» **Task instructions**: The answer must be the data, repeated exactly.

» **Supplied data**:
In 1b 0.128 0.500 0.885
In 1b 0.882 0.500 0.147
In 1a 0.628 0.000 0.884
In 1a 0.381 0.000 0.147
Ag 1b 0.996 0.500 0.408
Ag 1a 0.101 0.000 0.304
Ag 1b 0.341 0.500 0.517
Ag 1a 0.446 0.000 0.409
Hg 1a 0.829 0.000 0.510
Hg 1b 0.047 0.500 0.631
Hg 1b 0.610 0.500 0.309
Hg 1a 0.542 0.000 0.630
O 1a 0.313 0.000 0.939
O 1a 0.695 0.000 0.089
O 1a 0.065 0.000 0.198
O 1a 0.942 0.000 0.826
O 1b 0.813 0.500 0.939
O 1b 0.196 0.500 0.089
O 1b 0.566 0.500 0.199
O 1b 0.442 0.500 0.826
Na has 3 or 6 O at 2.35–2.48 Å; In has 6 O at 2.13–2.21 Å; Ag has 0 or 1 O at 2.19 Å; Hg has 0 or 1 O at 2.28 Å.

» **Written response**:
In 1b 0.128 0.500 0.885
In 1b 0.882 0.500 0.147
In 1a 0.628 0.000 0.884
In 1a 0.381 0.000 0.147
Ag 1b 0.996 0.500 0.408
Ag 1a 0.101 0.000 0.304
Ag 1b 0.341 0.500 0.517
Ag 1a 0.446 0.000 0.409
Hg 1a 0.829 0.000 0.510
Hg 1b 0.047 0.500 0.631
Hg 1b 0.610 0.500 0.309
Hg 1a 0.542 0.000 0.630
O 1a 0.313 0.000 0.939
O 1a 0.695 0.000 0.089
O 1a 0.065 0.000 0.198
O 1a 0.942 0.000 0.826
O 1b 0.813 0.500 0.939
O 1b 0.196 0.500 0.089
O 1b 0.566 0.500 0.199
O 1b 0.442 0.500 0.826
Na has 3 or 6 O at 2.35–2.48 Å; In has 6 O at 2.13–2.21 Å; Ag has 0 or 1 O at 2.19 Å; Hg has 0 or 1 O at 2.28 Å.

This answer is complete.